* **EXERCISE REQUIREMENTS**: Begin at the line below that has "- In₂O₃-WO₃-Al₂O₃ glass" and stop after the line that has "- glassy Fe₆₃Ta₂₀Ni₁₇: ML-r²SCAN". Please restate only those lines, word for word.

Dataset records:
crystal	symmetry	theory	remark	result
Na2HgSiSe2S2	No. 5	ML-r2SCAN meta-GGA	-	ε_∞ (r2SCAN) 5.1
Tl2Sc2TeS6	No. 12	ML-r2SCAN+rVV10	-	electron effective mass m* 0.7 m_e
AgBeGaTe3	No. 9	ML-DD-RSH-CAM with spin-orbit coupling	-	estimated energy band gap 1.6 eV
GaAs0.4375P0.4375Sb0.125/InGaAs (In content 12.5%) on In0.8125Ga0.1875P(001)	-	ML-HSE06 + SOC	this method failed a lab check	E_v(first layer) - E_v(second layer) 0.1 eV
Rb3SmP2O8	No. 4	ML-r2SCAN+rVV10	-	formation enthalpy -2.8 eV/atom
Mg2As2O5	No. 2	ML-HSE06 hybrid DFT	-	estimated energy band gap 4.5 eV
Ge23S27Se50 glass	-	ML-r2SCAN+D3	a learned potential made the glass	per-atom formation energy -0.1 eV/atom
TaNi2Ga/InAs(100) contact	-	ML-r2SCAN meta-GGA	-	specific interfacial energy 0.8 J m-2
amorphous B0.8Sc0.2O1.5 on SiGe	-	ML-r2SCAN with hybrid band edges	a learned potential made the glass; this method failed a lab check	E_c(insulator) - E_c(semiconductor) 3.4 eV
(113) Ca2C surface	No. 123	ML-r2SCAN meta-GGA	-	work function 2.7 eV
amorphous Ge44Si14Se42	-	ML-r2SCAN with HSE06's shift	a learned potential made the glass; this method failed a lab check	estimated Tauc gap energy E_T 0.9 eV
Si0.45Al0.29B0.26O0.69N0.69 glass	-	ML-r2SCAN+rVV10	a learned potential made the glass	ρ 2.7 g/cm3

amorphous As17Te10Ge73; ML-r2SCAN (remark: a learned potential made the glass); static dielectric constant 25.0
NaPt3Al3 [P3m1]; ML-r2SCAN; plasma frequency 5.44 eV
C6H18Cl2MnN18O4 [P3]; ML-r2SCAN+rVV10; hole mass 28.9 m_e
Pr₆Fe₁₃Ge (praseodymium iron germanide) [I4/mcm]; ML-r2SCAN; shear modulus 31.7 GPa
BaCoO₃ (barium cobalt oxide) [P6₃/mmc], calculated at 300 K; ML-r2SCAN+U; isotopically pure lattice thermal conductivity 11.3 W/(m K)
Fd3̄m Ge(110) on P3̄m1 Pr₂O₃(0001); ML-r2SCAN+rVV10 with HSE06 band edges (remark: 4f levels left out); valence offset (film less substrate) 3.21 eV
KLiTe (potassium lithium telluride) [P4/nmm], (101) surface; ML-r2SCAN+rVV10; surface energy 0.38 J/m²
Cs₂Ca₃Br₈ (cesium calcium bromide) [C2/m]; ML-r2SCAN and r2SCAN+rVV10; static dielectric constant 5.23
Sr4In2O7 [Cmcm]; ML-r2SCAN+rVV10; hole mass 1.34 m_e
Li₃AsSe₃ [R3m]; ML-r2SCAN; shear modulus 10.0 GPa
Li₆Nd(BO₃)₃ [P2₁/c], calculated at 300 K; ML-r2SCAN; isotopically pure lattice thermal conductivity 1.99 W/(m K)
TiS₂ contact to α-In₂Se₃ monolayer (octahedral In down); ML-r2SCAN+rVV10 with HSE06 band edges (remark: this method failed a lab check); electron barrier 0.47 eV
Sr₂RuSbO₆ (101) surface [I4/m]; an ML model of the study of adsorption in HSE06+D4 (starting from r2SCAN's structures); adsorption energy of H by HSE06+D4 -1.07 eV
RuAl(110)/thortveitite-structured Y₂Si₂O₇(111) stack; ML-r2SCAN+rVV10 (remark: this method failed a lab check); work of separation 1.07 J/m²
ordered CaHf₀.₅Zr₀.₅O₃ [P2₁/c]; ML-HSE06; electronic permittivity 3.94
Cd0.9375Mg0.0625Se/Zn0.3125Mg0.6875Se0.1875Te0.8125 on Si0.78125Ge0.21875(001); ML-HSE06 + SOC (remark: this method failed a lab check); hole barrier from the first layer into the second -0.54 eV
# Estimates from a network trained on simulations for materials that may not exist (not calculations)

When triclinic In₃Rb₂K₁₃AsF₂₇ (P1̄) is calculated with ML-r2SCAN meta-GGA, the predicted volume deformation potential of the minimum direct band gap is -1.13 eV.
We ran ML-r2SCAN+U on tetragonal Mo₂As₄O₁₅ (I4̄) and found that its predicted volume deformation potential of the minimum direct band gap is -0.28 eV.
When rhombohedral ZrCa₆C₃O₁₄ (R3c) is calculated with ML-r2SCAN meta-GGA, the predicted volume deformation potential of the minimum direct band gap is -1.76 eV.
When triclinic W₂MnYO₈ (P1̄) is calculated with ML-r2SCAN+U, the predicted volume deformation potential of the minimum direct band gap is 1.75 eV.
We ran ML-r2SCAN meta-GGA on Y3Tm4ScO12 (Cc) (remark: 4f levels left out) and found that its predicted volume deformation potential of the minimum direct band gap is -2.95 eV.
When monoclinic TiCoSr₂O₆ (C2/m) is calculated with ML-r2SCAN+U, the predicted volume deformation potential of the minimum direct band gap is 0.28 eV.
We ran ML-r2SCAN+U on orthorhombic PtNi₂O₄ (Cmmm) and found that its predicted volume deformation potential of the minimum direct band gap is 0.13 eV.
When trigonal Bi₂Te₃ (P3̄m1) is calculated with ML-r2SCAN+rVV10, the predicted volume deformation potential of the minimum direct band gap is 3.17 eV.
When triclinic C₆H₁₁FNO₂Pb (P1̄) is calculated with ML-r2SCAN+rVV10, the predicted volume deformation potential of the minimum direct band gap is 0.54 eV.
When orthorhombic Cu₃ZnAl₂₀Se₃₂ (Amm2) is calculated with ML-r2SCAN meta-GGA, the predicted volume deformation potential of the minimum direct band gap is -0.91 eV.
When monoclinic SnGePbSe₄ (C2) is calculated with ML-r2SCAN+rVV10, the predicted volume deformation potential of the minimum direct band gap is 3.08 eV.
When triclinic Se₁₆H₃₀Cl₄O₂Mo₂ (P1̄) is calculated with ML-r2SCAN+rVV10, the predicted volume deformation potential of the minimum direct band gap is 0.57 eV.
--
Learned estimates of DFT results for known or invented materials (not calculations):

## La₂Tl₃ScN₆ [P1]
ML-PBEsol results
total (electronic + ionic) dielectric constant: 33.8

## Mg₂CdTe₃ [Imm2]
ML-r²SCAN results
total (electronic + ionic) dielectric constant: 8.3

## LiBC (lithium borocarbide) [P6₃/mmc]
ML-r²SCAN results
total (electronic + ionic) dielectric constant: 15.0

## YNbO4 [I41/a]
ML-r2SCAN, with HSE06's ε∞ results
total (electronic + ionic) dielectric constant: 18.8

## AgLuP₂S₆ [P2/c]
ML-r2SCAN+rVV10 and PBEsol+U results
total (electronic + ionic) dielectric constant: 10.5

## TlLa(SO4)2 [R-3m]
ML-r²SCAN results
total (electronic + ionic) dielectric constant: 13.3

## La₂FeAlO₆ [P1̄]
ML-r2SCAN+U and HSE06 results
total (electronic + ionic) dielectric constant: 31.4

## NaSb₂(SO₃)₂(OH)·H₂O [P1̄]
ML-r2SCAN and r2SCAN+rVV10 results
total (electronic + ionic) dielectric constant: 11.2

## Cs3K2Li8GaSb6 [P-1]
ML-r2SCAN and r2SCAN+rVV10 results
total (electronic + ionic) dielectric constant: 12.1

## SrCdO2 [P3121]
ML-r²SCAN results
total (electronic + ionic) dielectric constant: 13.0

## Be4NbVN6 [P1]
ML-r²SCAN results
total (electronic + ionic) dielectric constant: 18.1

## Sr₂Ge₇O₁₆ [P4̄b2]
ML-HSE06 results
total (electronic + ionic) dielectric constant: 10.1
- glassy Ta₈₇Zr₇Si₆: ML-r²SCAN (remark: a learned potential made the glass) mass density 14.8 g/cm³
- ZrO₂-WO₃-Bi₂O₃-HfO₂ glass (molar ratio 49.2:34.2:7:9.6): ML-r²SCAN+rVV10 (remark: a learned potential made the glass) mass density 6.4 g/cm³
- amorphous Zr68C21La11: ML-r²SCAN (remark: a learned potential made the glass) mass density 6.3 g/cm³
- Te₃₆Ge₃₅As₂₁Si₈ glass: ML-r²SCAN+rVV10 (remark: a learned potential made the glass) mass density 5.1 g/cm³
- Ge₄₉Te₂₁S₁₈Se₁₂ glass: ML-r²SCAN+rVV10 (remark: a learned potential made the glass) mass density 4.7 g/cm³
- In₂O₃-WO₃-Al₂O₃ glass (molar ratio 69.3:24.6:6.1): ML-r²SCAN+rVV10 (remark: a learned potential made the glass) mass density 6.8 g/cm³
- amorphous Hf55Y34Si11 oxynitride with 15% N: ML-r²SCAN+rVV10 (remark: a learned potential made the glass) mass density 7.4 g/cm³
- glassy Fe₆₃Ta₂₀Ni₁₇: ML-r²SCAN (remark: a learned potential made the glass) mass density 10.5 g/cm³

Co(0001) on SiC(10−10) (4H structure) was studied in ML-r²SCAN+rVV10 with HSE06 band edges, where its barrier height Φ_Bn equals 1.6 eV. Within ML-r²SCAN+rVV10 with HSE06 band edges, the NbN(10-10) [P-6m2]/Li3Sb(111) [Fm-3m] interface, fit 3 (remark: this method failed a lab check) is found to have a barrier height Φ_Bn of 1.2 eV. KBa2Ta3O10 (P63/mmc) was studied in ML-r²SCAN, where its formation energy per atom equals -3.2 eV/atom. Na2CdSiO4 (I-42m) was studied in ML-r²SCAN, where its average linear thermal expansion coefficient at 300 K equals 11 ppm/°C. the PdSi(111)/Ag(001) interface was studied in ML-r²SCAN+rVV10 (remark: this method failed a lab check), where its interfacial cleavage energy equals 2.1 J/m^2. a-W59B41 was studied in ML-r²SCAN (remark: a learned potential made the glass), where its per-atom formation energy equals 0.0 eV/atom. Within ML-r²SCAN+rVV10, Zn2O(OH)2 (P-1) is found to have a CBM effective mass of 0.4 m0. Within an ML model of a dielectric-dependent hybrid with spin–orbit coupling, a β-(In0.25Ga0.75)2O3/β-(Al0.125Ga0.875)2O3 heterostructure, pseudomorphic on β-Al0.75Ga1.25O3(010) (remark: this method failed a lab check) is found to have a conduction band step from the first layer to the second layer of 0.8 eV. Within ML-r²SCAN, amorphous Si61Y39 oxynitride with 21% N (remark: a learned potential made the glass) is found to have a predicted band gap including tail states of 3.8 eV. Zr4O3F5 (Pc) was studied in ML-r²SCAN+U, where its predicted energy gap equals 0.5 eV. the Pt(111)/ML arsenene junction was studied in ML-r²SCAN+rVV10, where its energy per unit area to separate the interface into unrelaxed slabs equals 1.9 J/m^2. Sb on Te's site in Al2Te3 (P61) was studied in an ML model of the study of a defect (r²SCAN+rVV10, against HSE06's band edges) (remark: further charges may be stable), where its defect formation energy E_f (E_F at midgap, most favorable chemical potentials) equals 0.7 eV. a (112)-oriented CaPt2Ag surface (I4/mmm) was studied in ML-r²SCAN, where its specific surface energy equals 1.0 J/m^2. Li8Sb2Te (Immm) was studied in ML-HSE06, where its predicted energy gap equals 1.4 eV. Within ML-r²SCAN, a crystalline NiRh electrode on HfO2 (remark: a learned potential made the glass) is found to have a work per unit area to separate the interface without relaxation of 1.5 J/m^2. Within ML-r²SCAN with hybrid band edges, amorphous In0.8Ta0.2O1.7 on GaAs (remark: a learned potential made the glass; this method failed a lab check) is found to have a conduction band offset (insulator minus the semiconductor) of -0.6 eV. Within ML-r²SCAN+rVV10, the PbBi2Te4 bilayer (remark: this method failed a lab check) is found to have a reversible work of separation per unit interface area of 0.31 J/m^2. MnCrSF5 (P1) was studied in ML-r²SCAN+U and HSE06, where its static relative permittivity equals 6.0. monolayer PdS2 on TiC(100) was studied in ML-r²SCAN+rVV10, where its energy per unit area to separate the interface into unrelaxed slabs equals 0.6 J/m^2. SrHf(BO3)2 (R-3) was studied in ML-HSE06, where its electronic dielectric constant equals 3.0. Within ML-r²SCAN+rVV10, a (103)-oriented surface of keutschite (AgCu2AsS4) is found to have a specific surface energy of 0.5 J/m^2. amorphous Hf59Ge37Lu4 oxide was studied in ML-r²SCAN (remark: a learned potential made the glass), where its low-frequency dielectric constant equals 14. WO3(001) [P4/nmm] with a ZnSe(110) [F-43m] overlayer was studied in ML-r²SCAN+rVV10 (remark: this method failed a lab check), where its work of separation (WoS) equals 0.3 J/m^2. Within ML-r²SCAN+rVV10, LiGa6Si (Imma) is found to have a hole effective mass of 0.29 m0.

* **SOLUTION**:
- In₂O₃-WO₃-Al₂O₃ glass (molar ratio 69.3:24.6:6.1): ML-r²SCAN+rVV10 (remark: a learned potential made the glass) mass density 6.8 g/cm³
- amorphous Hf55Y34Si11 oxynitride with 15% N: ML-r²SCAN+rVV10 (remark: a learned potential made the glass) mass density 7.4 g/cm³
- glassy Fe₆₃Ta₂₀Ni₁₇: ML-r²SCAN (remark: a learned potential made the glass) mass density 10.5 g/cm³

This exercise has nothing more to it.